EXERCISE INSTRUCTIONS: Look below for the line that has "Within r2SCAN+rVV10, rhombohedral". Set down the lines from there through the line that has "Within LDA, fluorite", exactly as written.
────
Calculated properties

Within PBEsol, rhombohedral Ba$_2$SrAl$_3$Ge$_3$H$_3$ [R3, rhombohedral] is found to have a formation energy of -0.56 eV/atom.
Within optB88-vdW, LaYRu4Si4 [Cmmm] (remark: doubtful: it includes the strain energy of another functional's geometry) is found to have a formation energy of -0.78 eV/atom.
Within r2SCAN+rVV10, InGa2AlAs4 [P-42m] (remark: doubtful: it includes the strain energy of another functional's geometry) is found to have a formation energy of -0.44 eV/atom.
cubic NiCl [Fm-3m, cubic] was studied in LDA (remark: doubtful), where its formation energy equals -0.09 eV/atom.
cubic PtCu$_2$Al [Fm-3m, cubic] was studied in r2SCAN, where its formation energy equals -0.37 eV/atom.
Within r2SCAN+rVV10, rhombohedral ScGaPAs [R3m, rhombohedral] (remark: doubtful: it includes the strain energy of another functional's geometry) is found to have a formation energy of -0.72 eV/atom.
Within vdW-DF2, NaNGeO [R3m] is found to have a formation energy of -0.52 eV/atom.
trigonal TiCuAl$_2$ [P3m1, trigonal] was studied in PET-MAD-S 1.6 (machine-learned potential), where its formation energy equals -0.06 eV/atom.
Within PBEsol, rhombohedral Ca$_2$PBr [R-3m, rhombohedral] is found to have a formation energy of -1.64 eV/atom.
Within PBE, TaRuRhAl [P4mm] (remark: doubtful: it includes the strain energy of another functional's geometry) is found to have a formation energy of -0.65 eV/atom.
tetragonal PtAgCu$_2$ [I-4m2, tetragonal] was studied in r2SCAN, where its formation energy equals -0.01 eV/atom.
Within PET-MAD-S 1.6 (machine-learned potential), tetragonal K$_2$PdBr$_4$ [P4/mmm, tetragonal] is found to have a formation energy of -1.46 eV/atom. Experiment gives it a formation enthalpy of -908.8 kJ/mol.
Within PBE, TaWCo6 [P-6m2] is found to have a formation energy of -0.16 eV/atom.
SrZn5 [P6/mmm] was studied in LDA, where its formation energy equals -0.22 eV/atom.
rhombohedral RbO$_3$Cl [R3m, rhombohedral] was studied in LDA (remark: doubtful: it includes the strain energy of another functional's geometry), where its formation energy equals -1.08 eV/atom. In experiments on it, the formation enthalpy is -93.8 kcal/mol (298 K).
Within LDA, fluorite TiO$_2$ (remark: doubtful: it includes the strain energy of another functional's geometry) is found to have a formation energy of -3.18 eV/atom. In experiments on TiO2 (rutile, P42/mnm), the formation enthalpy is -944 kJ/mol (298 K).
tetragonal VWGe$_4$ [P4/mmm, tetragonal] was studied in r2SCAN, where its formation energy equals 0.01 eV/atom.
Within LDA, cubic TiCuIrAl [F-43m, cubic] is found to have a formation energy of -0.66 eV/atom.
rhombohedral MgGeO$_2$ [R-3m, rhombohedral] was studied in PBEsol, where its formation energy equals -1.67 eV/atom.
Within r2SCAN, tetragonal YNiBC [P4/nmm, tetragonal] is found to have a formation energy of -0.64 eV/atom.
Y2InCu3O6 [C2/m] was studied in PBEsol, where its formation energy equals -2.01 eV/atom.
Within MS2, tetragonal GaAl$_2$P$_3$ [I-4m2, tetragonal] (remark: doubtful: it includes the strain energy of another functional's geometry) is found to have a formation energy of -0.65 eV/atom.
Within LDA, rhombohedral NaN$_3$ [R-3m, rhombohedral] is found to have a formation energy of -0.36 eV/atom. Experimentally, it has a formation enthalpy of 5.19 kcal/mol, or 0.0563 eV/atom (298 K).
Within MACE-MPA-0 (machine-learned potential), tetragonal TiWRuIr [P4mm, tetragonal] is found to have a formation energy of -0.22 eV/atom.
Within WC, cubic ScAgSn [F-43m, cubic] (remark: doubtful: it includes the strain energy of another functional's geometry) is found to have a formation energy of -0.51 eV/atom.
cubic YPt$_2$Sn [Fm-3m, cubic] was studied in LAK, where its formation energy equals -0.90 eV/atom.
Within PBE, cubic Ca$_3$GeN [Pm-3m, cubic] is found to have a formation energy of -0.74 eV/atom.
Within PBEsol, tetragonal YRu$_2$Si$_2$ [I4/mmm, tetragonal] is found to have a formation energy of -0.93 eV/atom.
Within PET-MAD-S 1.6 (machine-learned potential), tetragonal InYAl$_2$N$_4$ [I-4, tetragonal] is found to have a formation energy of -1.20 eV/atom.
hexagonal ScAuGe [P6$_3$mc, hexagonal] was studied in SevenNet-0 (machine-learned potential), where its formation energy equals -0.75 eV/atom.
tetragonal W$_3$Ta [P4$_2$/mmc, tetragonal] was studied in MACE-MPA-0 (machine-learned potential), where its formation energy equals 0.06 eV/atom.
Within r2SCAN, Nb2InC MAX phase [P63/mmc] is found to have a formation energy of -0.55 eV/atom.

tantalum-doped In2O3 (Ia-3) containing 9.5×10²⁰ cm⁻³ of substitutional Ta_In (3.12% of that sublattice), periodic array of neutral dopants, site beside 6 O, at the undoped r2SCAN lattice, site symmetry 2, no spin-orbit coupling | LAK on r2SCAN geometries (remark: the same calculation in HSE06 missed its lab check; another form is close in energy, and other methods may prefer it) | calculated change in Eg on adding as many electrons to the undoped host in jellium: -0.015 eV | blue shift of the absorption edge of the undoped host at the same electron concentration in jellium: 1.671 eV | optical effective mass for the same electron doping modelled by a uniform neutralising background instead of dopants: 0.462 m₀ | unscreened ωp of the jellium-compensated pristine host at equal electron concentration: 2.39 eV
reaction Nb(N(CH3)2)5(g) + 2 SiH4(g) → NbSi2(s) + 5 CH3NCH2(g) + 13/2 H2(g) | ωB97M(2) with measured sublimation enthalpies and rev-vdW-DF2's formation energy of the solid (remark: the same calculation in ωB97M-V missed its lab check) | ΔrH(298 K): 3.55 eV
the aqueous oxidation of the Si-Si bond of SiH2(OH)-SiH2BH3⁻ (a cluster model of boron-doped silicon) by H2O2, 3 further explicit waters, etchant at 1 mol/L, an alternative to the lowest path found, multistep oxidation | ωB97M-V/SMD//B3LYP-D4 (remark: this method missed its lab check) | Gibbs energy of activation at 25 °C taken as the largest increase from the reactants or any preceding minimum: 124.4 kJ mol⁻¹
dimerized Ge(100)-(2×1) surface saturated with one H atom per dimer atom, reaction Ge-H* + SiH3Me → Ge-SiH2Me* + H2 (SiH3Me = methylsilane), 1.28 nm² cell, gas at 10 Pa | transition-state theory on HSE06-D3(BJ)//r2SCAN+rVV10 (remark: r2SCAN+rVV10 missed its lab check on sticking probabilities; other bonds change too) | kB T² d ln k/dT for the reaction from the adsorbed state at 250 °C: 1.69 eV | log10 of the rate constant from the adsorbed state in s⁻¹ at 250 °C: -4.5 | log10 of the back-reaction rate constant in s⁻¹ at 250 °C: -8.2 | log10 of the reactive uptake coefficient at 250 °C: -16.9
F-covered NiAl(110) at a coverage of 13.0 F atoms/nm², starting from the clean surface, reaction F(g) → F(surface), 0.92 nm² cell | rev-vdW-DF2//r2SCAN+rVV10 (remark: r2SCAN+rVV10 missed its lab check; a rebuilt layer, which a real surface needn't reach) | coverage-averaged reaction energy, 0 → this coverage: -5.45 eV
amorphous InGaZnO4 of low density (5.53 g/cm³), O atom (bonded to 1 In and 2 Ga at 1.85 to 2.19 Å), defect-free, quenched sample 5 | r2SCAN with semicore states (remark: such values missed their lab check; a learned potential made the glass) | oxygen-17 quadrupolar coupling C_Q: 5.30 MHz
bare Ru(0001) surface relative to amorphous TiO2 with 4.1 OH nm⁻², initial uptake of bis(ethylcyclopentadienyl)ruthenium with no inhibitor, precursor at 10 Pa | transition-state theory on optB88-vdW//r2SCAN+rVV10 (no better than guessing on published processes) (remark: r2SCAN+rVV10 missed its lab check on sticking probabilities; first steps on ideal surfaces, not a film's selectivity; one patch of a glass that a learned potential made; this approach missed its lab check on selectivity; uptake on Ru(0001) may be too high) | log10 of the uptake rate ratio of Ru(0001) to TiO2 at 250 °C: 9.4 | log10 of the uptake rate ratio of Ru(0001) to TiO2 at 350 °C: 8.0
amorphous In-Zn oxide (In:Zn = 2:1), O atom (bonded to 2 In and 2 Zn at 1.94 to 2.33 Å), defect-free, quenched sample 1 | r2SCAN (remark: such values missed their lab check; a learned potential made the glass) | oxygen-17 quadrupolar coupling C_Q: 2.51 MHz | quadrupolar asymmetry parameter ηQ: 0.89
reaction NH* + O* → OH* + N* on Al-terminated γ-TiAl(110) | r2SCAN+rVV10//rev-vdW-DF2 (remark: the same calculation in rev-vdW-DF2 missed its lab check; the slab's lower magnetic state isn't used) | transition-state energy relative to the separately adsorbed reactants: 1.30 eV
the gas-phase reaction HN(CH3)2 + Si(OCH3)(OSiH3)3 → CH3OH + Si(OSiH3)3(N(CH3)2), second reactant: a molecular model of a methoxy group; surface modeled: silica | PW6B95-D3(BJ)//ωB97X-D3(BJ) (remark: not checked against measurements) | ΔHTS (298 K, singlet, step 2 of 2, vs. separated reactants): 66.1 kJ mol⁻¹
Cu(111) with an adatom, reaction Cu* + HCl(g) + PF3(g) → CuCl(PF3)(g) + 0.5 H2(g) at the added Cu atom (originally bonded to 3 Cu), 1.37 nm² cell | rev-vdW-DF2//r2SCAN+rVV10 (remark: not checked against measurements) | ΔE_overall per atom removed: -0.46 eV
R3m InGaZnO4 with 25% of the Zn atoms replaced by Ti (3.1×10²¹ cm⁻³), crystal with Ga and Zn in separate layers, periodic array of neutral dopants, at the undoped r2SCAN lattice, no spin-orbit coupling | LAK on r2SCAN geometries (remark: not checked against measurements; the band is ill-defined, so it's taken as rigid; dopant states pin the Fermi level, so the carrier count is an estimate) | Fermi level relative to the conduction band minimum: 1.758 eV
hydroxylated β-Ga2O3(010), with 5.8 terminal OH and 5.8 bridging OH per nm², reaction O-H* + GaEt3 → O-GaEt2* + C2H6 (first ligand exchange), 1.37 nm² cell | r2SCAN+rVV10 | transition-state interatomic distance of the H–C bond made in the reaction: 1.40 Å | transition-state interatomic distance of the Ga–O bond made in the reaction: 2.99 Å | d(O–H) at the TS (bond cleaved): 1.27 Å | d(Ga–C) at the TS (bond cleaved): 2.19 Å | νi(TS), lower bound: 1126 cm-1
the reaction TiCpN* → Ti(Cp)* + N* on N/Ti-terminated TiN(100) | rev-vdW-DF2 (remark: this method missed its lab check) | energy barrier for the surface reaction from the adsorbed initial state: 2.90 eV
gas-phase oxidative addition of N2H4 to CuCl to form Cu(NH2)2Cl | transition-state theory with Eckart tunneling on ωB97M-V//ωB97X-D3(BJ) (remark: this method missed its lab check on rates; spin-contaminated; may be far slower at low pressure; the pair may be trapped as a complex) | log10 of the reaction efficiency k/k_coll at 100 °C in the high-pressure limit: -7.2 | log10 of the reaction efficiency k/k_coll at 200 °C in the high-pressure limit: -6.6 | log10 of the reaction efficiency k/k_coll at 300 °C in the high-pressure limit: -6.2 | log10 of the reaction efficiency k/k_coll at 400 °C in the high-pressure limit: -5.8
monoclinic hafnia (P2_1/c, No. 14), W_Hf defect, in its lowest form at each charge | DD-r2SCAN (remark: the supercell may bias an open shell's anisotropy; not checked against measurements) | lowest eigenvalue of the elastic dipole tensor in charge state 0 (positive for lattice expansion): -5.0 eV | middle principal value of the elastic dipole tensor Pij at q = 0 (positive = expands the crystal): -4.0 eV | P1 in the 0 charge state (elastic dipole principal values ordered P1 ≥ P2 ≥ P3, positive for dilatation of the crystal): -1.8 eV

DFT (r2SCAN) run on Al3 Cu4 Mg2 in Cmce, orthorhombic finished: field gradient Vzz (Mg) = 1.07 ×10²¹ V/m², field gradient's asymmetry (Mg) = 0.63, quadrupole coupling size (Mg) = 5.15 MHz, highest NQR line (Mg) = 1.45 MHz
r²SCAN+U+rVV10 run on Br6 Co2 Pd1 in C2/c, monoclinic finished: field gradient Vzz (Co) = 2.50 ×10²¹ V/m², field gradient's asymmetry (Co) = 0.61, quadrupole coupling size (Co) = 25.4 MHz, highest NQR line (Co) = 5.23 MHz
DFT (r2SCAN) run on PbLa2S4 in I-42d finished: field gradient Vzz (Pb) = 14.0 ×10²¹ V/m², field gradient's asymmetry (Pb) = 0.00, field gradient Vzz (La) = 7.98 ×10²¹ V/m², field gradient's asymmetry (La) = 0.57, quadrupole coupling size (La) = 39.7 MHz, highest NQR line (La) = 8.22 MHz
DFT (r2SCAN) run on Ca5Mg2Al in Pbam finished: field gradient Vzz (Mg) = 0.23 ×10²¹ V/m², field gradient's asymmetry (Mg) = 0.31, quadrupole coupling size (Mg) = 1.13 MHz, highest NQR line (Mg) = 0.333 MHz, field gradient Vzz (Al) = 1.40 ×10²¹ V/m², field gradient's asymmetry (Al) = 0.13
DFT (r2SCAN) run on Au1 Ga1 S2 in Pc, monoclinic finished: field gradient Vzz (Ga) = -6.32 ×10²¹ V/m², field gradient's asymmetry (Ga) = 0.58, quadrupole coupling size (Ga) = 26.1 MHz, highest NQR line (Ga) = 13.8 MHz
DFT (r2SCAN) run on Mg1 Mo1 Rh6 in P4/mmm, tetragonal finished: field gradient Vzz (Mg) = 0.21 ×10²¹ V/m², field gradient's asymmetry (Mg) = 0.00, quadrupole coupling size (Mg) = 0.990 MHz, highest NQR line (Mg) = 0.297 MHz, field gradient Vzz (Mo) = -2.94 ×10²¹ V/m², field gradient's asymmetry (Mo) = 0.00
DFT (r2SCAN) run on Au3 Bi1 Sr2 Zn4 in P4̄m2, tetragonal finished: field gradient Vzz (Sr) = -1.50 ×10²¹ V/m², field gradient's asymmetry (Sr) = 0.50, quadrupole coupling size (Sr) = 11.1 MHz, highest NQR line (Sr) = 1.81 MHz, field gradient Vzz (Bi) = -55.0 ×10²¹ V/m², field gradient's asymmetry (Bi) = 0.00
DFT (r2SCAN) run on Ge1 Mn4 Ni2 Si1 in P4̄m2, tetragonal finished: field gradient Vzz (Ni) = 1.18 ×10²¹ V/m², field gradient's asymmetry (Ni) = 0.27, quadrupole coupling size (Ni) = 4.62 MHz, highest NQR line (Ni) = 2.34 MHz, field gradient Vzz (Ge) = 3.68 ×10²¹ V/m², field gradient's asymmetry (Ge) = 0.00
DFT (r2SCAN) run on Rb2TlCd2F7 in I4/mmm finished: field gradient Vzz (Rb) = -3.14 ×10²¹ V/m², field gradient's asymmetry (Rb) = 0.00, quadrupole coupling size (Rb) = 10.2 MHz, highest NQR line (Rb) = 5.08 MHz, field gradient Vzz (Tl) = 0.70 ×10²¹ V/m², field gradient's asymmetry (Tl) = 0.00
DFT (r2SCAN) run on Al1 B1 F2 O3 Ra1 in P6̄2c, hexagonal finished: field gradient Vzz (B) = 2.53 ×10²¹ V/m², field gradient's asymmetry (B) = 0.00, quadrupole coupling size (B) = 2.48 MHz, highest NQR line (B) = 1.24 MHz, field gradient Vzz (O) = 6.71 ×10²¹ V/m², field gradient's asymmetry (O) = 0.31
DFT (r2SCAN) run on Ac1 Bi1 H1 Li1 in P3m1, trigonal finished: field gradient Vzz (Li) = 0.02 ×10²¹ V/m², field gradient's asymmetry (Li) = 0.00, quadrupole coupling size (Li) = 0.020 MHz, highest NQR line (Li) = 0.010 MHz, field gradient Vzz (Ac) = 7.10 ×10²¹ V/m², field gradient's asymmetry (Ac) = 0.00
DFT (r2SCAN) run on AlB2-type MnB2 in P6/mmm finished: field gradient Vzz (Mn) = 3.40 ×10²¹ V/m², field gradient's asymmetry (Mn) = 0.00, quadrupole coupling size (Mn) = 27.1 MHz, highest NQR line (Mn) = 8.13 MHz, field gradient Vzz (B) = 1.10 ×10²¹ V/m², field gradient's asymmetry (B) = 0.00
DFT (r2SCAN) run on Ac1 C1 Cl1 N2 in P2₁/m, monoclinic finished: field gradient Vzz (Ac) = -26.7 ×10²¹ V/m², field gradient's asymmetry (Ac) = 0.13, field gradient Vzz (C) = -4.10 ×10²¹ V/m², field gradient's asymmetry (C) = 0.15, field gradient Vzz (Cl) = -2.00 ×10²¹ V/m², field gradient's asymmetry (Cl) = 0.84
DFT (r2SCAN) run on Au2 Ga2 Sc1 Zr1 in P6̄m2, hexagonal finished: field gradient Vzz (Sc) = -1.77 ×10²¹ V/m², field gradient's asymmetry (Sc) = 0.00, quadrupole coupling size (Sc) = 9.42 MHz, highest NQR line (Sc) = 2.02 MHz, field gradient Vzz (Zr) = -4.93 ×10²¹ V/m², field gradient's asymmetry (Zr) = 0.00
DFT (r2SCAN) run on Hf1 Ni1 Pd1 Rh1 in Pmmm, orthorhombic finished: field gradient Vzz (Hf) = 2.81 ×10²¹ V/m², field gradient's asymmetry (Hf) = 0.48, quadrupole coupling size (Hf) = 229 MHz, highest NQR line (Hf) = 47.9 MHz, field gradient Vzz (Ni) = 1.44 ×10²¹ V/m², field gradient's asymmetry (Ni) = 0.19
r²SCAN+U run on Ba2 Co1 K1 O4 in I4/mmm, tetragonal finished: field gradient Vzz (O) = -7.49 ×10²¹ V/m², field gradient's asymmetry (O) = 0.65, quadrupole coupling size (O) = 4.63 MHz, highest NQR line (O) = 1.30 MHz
────
RESPONSE FOR THIS EXERCISE:
Within r2SCAN+rVV10, rhombohedral ScGaPAs [R3m, rhombohedral] (remark: doubtful: it includes the strain energy of another functional's geometry) is found to have a formation energy of -0.72 eV/atom.
Within vdW-DF2, NaNGeO [R3m] is found to have a formation energy of -0.52 eV/atom.
trigonal TiCuAl$_2$ [P3m1, trigonal] was studied in PET-MAD-S 1.6 (machine-learned potential), where its formation energy equals -0.06 eV/atom.
Within PBEsol, rhombohedral Ca$_2$PBr [R-3m, rhombohedral] is found to have a formation energy of -1.64 eV/atom.
Within PBE, TaRuRhAl [P4mm] (remark: doubtful: it includes the strain energy of another functional's geometry) is found to have a formation energy of -0.65 eV/atom.
tetragonal PtAgCu$_2$ [I-4m2, tetragonal] was studied in r2SCAN, where its formation energy equals -0.01 eV/atom.
Within PET-MAD-S 1.6 (machine-learned potential), tetragonal K$_2$PdBr$_4$ [P4/mmm, tetragonal] is found to have a formation energy of -1.46 eV/atom. Experiment gives it a formation enthalpy of -908.8 kJ/mol.
Within PBE, TaWCo6 [P-6m2] is found to have a formation energy of -0.16 eV/atom.
SrZn5 [P6/mmm] was studied in LDA, where its formation energy equals -0.22 eV/atom.
rhombohedral RbO$_3$Cl [R3m, rhombohedral] was studied in LDA (remark: doubtful: it includes the strain energy of another functional's geometry), where its formation energy equals -1.08 eV/atom. In experiments on it, the formation enthalpy is -93.8 kcal/mol (298 K).
Within LDA, fluorite TiO$_2$ (remark: doubtful: it includes the strain energy of another functional's geometry) is found to have a formation energy of -3.18 eV/atom. In experiments on TiO2 (rutile, P42/mnm), the formation enthalpy is -944 kJ/mol (298 K).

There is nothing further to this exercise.